- [WHAT YOU NEED TO DO]
Below are some records; output all of them exactly as they read.

Collected data
========================================================================

DFT-r2SCAN predicts that AuIrTi (C2/m) has a Ti 3d projected DOS at the Fermi level (states/eV per Ti atom) of 0.75, an Ir 5d projected DOS at the Fermi level (states/eV per Ir atom) of 0.48 and an Au 5d projected DOS at the Fermi level (states/eV per Au atom) of 0.061.
DFT-r2SCAN gives Al8Fe4Er (I4/mmm) an Er 5d projected DOS at the Fermi level (states/eV per Er atom) of 0.50, a Fe 3d projected DOS at the Fermi level (states/eV per Fe atom) of 0.86 and an Al 3p projected DOS at the Fermi level (states/eV per Al atom) of 0.18.
DFT-r2SCAN predicts that Cu6Ca2Sb5 (I4/mmm) has a Ca 3d projected DOS at the Fermi level (states/eV per Ca atom) of 0.14, a Cu 3d projected DOS at the Fermi level (states/eV per Cu atom) of 0.083, a Sb 5s projected DOS at the Fermi level (states/eV per Sb atom) of 0.026 and a Sb 5p projected DOS at the Fermi level (states/eV per Sb atom) of 0.31.
DFT-r2SCAN gives ZnIr3Ti4 (Fmmm) a Ti 3d projected DOS at the Fermi level (states/eV per Ti atom) of 1.17, an Ir 5d projected DOS at the Fermi level (states/eV per Ir atom) of 0.35 and a Zn 3d projected DOS at the Fermi level (states/eV per Zn atom) of 0.016.
DFT-r2SCAN predicts that Y2RuPt3Si4 (P-4m2) has an Y 4d projected DOS at the Fermi level (states/eV per Y atom) of 0.49, a Ru 4d projected DOS at the Fermi level (states/eV per Ru atom) of 0.38, a Pt 5d projected DOS at the Fermi level (states/eV per Pt atom) of 0.12 and a Si 3p projected DOS at the Fermi level (states/eV per Si atom) of 0.19.
DFT-r2SCAN predicts that NbMoRu (P4/nmm) has a Nb 4d projected DOS at the Fermi level (states/eV per Nb atom) of 0.45, a Mo 4d projected DOS at the Fermi level (states/eV per Mo atom) of 0.35 and a Ru 4d projected DOS at the Fermi level (states/eV per Ru atom) of 0.92.
DFT-r2SCAN gives GaCo4Y (P6/mmm) an Y 4d projected DOS at the Fermi level (states/eV per Y atom) of 0.42, a Co 3d projected DOS at the Fermi level (states/eV per Co atom) of 0.72, a Ga 4s projected DOS at the Fermi level (states/eV per Ga atom) of 0.036 and a Ga 4p projected DOS at the Fermi level (states/eV per Ga atom) of 0.39.
DFT-r2SCAN predicts that Ga4Pt3RhLa2 (P-4m2) has a La 5d projected DOS at the Fermi level (states/eV per La atom) of 0.89, a La 4f projected DOS at the Fermi level (states/eV per La atom) of 0.12, a Rh 4d projected DOS at the Fermi level (states/eV per Rh atom) of 0.43, a Pt 5d projected DOS at the Fermi level (states/eV per Pt atom) of 0.26, a Ga 4s projected DOS at the Fermi level (states/eV per Ga atom) of 0.062 and a Ga 4p projected DOS at the Fermi level (states/eV per Ga atom) of 0.57.
DFT-r2SCAN predicts that Al2Ni4TiHf (P-6m2) has a Hf 5d projected DOS at the Fermi level (states/eV per Hf atom) of 0.69, a Ti 3d projected DOS at the Fermi level (states/eV per Ti atom) of 1.12, a Ni 3d projected DOS at the Fermi level (states/eV per Ni atom) of 0.38 and an Al 3p projected DOS at the Fermi level (states/eV per Al atom) of 0.57.
DFT-r2SCAN predicts that Ni3Ho2Si5 (Ibam) has a Ho 5d projected DOS at the Fermi level (states/eV per Ho atom) of 0.28, a Ni 3d projected DOS at the Fermi level (states/eV per Ni atom) of 0.25 and a Si 3p projected DOS at the Fermi level (states/eV per Si atom) of 0.16.
DFT-r2SCAN predicts that AlZnCa (Imm2) has a Ca 3d projected DOS at the Fermi level (states/eV per Ca atom) of 0.42, a Zn 3d projected DOS at the Fermi level (states/eV per Zn atom) of 0.007 and an Al 3p projected DOS at the Fermi level (states/eV per Al atom) of 0.33.
DFT-r2SCAN gives Ba3RhAg (P21/m) a Ba 5d projected DOS at the Fermi level (states/eV per Ba atom) of 0.45, a Rh 4d projected DOS at the Fermi level (states/eV per Rh atom) of 0.11 and an Ag 4d projected DOS at the Fermi level (states/eV per Ag atom) of 0.010.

========================================================================

- [RESPONSE]
DFT-r2SCAN predicts that AuIrTi (C2/m) has a Ti 3d projected DOS at the Fermi level (states/eV per Ti atom) of 0.75, an Ir 5d projected DOS at the Fermi level (states/eV per Ir atom) of 0.48 and an Au 5d projected DOS at the Fermi level (states/eV per Au atom) of 0.061.
DFT-r2SCAN gives Al8Fe4Er (I4/mmm) an Er 5d projected DOS at the Fermi level (states/eV per Er atom) of 0.50, a Fe 3d projected DOS at the Fermi level (states/eV per Fe atom) of 0.86 and an Al 3p projected DOS at the Fermi level (states/eV per Al atom) of 0.18.
DFT-r2SCAN predicts that Cu6Ca2Sb5 (I4/mmm) has a Ca 3d projected DOS at the Fermi level (states/eV per Ca atom) of 0.14, a Cu 3d projected DOS at the Fermi level (states/eV per Cu atom) of 0.083, a Sb 5s projected DOS at the Fermi level (states/eV per Sb atom) of 0.026 and a Sb 5p projected DOS at the Fermi level (states/eV per Sb atom) of 0.31.
DFT-r2SCAN gives ZnIr3Ti4 (Fmmm) a Ti 3d projected DOS at the Fermi level (states/eV per Ti atom) of 1.17, an Ir 5d projected DOS at the Fermi level (states/eV per Ir atom) of 0.35 and a Zn 3d projected DOS at the Fermi level (states/eV per Zn atom) of 0.016.
DFT-r2SCAN predicts that Y2RuPt3Si4 (P-4m2) has an Y 4d projected DOS at the Fermi level (states/eV per Y atom) of 0.49, a Ru 4d projected DOS at the Fermi level (states/eV per Ru atom) of 0.38, a Pt 5d projected DOS at the Fermi level (states/eV per Pt atom) of 0.12 and a Si 3p projected DOS at the Fermi level (states/eV per Si atom) of 0.19.
DFT-r2SCAN predicts that NbMoRu (P4/nmm) has a Nb 4d projected DOS at the Fermi level (states/eV per Nb atom) of 0.45, a Mo 4d projected DOS at the Fermi level (states/eV per Mo atom) of 0.35 and a Ru 4d projected DOS at the Fermi level (states/eV per Ru atom) of 0.92.
DFT-r2SCAN gives GaCo4Y (P6/mmm) an Y 4d projected DOS at the Fermi level (states/eV per Y atom) of 0.42, a Co 3d projected DOS at the Fermi level (states/eV per Co atom) of 0.72, a Ga 4s projected DOS at the Fermi level (states/eV per Ga atom) of 0.036 and a Ga 4p projected DOS at the Fermi level (states/eV per Ga atom) of 0.39.
DFT-r2SCAN predicts that Ga4Pt3RhLa2 (P-4m2) has a La 5d projected DOS at the Fermi level (states/eV per La atom) of 0.89, a La 4f projected DOS at the Fermi level (states/eV per La atom) of 0.12, a Rh 4d projected DOS at the Fermi level (states/eV per Rh atom) of 0.43, a Pt 5d projected DOS at the Fermi level (states/eV per Pt atom) of 0.26, a Ga 4s projected DOS at the Fermi level (states/eV per Ga atom) of 0.062 and a Ga 4p projected DOS at the Fermi level (states/eV per Ga atom) of 0.57.
DFT-r2SCAN predicts that Al2Ni4TiHf (P-6m2) has a Hf 5d projected DOS at the Fermi level (states/eV per Hf atom) of 0.69, a Ti 3d projected DOS at the Fermi level (states/eV per Ti atom) of 1.12, a Ni 3d projected DOS at the Fermi level (states/eV per Ni atom) of 0.38 and an Al 3p projected DOS at the Fermi level (states/eV per Al atom) of 0.57.
DFT-r2SCAN predicts that Ni3Ho2Si5 (Ibam) has a Ho 5d projected DOS at the Fermi level (states/eV per Ho atom) of 0.28, a Ni 3d projected DOS at the Fermi level (states/eV per Ni atom) of 0.25 and a Si 3p projected DOS at the Fermi level (states/eV per Si atom) of 0.16.
DFT-r2SCAN predicts that AlZnCa (Imm2) has a Ca 3d projected DOS at the Fermi level (states/eV per Ca atom) of 0.42, a Zn 3d projected DOS at the Fermi level (states/eV per Zn atom) of 0.007 and an Al 3p projected DOS at the Fermi level (states/eV per Al atom) of 0.33.
DFT-r2SCAN gives Ba3RhAg (P21/m) a Ba 5d projected DOS at the Fermi level (states/eV per Ba atom) of 0.45, a Rh 4d projected DOS at the Fermi level (states/eV per Rh atom) of 0.11 and an Ag 4d projected DOS at the Fermi level (states/eV per Ag atom) of 0.010.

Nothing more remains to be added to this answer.